Task statement. Give back, word for word, every line from the one containing "affinity [eV] |" to the end of the listing, and nothing more.

Data extract.
......

Calculated properties

| Formula | Symmetry | System | Functional | Electron affinity [eV] |
|---|---|---|---|---|
| trigonal ordered In0.5Ga0.5As0.5Sb0.5 (11-20) | P3m1 | t_film = 4.4 Å | GGA-PBEsol | 3.55 |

......

Output of the exercise.
| Formula | Symmetry | System | Functional | Electron affinity [eV] |
|---|---|---|---|---|
| trigonal ordered In0.5Ga0.5As0.5Sb0.5 (11-20) | P3m1 | t_film = 4.4 Å | GGA-PBEsol | 3.55 |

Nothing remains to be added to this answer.